Only those lines running from the line that contains "eV per atom |" through the end of the material are to be written out, each exactly as shown.

[Source records Boundary: Start]

# Estimates from a network trained on simulations for real and hypothetical materials (not calculations)

| Formula | Space group | Case | Functional | Remark | Result |
|---|---|---|---|---|---|
| Y2O3 | Fd-3m | (111) surface | ML-r²SCAN+rVV10 | - | surface energy 1.27 J/m² |
| triclinic Sn$_3$Mg$_8$S$_2$O$_{13}$ | P-1, triclinic | substitutional fluorine on the oxygen site (F$_\text{O}$), in the growth that favours it most | ML-r²SCAN with HSE06 band edges | further charges may be stable | formation energy with Fermi level in mid gap 0.75 eV |
| Pmc21 AlGaN2(010) [wurtzite (10-10)] on Pm-3m SrTiO3(100) | - | - | ML-r²SCAN+rVV10 with HSE06 band edges | - | valence offset (film less substrate) 0.68 eV |
| amorphous Pt59Si21La13Ti7 oxide | - | - | ML-r²SCAN | a learned potential made the glass | predicted gap with tail states 2.73 eV |
| tetragonal mercuric bromide | P4$_2$/nmc, tetragonal | carriers: both | ML-HSE06 with spin-orbit coupling where it matters | - | electron effective mass 0.252 electron masses |
| tetragonal CuZr$_2$MgY | P-4, tetragonal | - | ML-r²SCAN | - | predicted band gap 0.00 eV |
| double perovskite YNMO | - | at 300 K | ML-r²SCAN+U | - | isotopically pure lattice thermal conductivity 7.5 W/(m K) |
| orthorhombic Al$_2$La$_5$Ge$_2$ | Cmce, orthorhombic | - | ML-r²SCAN | - | plasma frequency 1.72 eV |
| tetragonal Ta$_3$LuCa$_9$O$_{18}$ | I-42d, tetragonal | - | ML-HSE | - | electronic permittivity 3.51 |
| trigonal lanthanum sulfide(0001) surface | P-3m1, trigonal | - | ML-RPBE | - | adsorption energy of OH by RPBE 1.30 eV |
| BaZnF$_4$(010) (Cmc2$_1$)/CaMnO$_3$(010) (Pnma) | - | - | ML-r²SCAN+rVV10 | this method failed a lab check | work of separation 1.22 J/m² |
| tetragonal silver indium sulfide(321) surface | I4/mcm, tetragonal | - | ML-r²SCAN | - | ionization energy 5.75 eV |
| orthorhombic AlPt$_3$Ni$_2$ | Cmmm, orthorhombic | - | ML-r²SCAN | - | bulk modulus 224 GPa |
| monoclinic ThK$_3$F$_7$ | Cm, monoclinic | - | ML-r²SCAN | - | hole mass 17.3 m_e |
| triclinic IrTiS$_5$ | P-1, triclinic | - | ML-r²SCAN+U | - | formation energy -0.76 eV per atom |
| Si(100) (Fd-3m)/BN(110) (F-43m) heterojunction | - | - | ML-r²SCAN+rVV10 with HSE06 band edges | - | valence offset (film less substrate) 2.58 eV |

[Source records Boundary: End]

- Written reply -
| triclinic IrTiS$_5$ | P-1, triclinic | - | ML-r²SCAN+U | - | formation energy -0.76 eV per atom |
| Si(100) (Fd-3m)/BN(110) (F-43m) heterojunction | - | - | ML-r²SCAN+rVV10 with HSE06 band edges | - | valence offset (film less substrate) 2.58 eV |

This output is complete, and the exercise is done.